Problem to solve
Copy every line below where the string "empty" is found.
[Listed entries]
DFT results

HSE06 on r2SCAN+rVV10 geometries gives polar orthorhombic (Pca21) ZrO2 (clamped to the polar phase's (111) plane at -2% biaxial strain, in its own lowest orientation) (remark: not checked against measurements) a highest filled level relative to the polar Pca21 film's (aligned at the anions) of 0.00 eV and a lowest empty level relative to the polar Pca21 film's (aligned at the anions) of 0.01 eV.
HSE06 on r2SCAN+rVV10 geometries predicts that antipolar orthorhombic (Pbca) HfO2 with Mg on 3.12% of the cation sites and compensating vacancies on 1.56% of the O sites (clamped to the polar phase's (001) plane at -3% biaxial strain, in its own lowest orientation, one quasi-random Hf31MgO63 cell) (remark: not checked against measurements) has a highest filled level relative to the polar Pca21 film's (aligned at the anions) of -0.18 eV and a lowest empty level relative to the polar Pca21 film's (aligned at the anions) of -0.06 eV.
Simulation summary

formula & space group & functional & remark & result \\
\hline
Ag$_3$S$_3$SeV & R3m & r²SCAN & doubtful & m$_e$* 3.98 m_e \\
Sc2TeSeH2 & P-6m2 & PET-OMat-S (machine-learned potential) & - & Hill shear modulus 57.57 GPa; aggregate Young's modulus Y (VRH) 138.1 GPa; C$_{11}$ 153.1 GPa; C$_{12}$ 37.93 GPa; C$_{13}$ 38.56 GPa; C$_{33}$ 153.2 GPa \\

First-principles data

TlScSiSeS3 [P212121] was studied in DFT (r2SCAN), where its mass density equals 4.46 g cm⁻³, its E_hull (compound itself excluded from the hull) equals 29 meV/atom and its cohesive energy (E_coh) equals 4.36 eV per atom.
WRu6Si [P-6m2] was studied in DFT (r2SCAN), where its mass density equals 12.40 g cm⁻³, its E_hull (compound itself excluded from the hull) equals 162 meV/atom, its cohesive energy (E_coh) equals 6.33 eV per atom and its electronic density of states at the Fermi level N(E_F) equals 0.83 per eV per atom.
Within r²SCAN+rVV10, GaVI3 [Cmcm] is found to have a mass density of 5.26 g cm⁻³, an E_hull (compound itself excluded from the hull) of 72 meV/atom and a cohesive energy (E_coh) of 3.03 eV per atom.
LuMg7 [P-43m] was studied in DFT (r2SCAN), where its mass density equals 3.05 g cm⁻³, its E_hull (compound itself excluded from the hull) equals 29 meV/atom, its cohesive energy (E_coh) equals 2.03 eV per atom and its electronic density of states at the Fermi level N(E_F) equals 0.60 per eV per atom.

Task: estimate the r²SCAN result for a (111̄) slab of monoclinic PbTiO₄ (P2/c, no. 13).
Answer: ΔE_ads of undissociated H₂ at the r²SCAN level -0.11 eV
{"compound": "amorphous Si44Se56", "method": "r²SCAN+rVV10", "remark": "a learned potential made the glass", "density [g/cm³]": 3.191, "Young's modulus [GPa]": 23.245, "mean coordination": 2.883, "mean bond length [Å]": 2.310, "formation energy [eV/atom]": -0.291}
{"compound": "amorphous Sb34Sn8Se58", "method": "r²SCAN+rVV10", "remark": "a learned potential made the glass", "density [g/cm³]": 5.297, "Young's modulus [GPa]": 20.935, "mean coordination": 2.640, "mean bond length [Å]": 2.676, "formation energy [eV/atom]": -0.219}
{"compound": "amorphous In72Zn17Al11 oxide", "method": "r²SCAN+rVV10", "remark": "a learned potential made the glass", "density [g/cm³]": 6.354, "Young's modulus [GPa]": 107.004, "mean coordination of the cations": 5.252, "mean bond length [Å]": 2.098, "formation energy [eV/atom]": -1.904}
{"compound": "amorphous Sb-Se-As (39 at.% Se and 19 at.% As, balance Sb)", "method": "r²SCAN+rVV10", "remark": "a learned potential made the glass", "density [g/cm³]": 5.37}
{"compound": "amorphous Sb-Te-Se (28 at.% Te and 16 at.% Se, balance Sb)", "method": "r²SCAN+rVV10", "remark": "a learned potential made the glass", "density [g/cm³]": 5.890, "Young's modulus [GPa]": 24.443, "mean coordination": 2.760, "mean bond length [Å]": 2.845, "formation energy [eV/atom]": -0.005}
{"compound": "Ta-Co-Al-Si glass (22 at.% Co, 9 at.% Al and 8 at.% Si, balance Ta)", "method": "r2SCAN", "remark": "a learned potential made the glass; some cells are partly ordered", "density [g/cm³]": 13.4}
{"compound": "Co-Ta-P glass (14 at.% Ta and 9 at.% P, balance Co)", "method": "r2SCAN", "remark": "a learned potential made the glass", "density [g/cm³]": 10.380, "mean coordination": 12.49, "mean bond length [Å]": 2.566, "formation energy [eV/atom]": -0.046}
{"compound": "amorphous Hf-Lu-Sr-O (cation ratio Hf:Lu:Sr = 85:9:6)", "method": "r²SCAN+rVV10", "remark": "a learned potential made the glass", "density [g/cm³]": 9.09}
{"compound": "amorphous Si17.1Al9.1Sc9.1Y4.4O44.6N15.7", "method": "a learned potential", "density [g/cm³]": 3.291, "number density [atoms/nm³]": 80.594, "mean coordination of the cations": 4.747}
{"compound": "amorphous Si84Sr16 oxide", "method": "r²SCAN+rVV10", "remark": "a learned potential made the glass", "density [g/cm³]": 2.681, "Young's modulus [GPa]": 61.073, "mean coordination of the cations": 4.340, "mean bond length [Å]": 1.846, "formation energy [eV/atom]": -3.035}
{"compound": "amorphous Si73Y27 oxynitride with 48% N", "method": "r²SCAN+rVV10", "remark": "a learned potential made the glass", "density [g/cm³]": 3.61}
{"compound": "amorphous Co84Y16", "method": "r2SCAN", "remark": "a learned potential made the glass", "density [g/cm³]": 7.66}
[/Listed entries]
Response for this exercise
HSE06 on r2SCAN+rVV10 geometries gives polar orthorhombic (Pca21) ZrO2 (clamped to the polar phase's (111) plane at -2% biaxial strain, in its own lowest orientation) (remark: not checked against measurements) a highest filled level relative to the polar Pca21 film's (aligned at the anions) of 0.00 eV and a lowest empty level relative to the polar Pca21 film's (aligned at the anions) of 0.01 eV.
HSE06 on r2SCAN+rVV10 geometries predicts that antipolar orthorhombic (Pbca) HfO2 with Mg on 3.12% of the cation sites and compensating vacancies on 1.56% of the O sites (clamped to the polar phase's (001) plane at -3% biaxial strain, in its own lowest orientation, one quasi-random Hf31MgO63 cell) (remark: not checked against measurements) has a highest filled level relative to the polar Pca21 film's (aligned at the anions) of -0.18 eV and a lowest empty level relative to the polar Pca21 film's (aligned at the anions) of -0.06 eV.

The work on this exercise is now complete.